● Activity
Would you please output the lines of the data below from the one containing "Zn 7.76 2.413 3.956" to the end, exactly and with nothing added?

Collected data entries
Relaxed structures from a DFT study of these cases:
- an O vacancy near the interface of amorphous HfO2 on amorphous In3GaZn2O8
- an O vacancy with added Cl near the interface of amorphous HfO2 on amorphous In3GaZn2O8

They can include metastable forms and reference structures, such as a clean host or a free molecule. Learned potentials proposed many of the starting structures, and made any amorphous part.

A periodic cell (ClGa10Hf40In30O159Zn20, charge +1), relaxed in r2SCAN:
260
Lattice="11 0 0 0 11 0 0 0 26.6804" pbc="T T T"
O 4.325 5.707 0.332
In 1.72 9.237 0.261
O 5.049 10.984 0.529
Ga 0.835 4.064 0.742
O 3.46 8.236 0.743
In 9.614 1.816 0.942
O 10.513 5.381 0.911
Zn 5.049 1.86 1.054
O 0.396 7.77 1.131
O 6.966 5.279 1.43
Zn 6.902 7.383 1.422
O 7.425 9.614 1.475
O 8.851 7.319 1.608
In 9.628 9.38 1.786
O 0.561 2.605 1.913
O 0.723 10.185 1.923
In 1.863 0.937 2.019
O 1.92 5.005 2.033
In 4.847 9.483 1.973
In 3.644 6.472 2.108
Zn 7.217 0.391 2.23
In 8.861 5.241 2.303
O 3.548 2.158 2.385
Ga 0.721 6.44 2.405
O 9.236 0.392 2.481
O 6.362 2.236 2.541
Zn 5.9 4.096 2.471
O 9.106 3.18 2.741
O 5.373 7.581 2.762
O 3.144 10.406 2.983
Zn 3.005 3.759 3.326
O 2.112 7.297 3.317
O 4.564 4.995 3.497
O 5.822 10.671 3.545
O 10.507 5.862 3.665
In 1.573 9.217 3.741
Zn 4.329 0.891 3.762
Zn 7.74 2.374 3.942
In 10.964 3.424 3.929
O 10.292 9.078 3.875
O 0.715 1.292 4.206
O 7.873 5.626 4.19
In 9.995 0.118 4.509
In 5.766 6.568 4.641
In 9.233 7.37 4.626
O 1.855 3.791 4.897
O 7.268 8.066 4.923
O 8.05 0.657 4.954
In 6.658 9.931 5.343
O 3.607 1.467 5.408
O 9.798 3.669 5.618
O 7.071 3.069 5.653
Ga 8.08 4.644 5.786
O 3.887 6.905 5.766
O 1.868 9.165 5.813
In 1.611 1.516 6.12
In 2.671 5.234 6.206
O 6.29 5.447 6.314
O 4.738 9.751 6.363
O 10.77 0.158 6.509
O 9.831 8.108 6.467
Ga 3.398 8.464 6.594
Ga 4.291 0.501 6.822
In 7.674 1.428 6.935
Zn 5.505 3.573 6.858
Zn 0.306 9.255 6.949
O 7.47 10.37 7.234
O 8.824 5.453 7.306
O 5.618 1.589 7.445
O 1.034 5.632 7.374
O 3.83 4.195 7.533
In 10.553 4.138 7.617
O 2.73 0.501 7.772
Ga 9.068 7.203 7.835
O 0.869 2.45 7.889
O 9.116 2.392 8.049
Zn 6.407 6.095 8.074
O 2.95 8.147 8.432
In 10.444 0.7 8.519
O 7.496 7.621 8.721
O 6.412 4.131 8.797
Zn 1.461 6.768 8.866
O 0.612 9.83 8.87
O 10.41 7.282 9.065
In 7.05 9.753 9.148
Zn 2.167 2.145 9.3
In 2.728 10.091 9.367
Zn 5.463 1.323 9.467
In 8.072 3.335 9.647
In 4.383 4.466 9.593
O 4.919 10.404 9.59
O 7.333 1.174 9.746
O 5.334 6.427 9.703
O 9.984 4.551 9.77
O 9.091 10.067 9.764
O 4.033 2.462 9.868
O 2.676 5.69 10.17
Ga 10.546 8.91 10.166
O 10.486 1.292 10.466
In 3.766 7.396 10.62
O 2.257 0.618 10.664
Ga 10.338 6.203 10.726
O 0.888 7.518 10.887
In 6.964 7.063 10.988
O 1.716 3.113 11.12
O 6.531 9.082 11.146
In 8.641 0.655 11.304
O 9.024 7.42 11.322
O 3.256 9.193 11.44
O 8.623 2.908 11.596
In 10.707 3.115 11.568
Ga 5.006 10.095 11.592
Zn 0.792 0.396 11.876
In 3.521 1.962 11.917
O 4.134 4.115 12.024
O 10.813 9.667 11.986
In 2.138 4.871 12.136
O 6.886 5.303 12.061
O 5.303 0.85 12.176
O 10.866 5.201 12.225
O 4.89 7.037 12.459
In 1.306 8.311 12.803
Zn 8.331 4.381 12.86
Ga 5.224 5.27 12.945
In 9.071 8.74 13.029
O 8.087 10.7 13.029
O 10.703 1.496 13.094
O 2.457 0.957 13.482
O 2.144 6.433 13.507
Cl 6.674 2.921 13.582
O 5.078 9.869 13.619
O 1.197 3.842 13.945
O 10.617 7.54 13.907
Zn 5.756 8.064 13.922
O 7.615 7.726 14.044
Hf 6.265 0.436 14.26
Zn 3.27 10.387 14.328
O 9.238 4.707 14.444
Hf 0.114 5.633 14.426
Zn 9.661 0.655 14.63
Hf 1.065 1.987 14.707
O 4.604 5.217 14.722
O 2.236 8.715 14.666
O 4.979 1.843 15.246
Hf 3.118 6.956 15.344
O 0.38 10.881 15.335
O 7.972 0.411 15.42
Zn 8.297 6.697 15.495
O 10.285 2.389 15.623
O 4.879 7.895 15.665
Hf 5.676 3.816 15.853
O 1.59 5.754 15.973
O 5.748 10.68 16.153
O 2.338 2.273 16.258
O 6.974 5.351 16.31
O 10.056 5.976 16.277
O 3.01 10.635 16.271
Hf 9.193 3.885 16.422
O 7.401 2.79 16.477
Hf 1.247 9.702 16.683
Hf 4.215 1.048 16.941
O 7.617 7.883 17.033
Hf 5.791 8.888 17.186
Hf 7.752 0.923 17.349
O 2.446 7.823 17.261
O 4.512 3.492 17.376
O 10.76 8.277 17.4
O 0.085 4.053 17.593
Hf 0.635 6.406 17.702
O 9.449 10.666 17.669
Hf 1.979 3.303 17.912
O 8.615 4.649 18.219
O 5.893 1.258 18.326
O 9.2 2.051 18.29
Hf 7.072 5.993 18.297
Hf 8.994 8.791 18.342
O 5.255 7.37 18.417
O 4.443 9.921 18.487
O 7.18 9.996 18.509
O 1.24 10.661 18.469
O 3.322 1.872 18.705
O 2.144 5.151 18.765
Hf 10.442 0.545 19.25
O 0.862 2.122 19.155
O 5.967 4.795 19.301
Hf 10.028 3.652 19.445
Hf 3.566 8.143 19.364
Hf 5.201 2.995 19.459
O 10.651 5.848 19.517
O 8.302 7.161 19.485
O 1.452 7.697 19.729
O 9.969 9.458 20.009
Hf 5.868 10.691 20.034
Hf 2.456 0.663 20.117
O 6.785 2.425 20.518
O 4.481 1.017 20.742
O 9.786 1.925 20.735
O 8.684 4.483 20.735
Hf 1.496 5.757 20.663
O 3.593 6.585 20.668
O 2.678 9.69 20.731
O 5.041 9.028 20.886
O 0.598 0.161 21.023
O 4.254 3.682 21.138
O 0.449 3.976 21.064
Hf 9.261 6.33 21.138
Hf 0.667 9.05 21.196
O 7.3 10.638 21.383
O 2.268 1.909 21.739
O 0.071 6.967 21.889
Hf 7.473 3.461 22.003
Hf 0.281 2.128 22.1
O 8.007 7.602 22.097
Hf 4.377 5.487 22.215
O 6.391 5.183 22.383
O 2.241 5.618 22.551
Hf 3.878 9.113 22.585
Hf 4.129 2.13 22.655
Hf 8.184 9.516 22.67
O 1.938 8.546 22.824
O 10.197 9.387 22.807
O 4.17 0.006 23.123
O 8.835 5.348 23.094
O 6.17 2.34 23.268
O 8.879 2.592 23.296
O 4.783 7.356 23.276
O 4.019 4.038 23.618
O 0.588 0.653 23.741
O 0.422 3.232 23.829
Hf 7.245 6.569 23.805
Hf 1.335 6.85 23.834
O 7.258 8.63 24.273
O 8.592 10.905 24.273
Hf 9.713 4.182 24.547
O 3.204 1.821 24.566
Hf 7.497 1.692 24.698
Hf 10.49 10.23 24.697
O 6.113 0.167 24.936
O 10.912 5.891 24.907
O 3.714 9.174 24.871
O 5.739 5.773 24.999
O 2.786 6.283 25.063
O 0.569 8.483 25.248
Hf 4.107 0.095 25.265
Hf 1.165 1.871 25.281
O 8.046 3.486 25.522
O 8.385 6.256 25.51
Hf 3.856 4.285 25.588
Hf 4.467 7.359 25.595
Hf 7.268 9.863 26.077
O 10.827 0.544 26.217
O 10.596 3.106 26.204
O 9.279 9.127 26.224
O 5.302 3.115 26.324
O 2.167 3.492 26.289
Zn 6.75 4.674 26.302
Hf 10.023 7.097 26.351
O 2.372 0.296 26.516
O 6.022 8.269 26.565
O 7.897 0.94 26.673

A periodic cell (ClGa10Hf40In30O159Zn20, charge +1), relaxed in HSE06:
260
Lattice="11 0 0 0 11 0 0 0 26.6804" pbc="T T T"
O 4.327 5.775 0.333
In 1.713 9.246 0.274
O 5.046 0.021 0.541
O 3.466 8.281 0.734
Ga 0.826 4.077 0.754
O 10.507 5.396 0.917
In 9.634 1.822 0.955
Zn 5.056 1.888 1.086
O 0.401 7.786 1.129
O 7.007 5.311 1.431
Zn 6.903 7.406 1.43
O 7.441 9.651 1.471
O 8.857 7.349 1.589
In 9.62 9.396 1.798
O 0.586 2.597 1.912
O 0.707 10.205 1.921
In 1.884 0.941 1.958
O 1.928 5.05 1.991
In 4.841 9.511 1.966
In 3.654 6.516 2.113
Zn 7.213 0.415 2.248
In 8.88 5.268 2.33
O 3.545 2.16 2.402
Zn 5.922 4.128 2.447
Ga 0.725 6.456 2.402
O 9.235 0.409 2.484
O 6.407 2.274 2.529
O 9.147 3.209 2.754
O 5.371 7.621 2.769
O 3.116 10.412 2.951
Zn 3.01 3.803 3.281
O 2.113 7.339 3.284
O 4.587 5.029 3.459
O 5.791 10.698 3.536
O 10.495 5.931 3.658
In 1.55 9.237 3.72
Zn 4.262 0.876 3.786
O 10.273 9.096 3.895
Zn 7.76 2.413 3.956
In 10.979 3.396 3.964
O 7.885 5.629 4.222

● Output for this exercise
Zn 7.76 2.413 3.956
In 10.979 3.396 3.964
O 7.885 5.629 4.222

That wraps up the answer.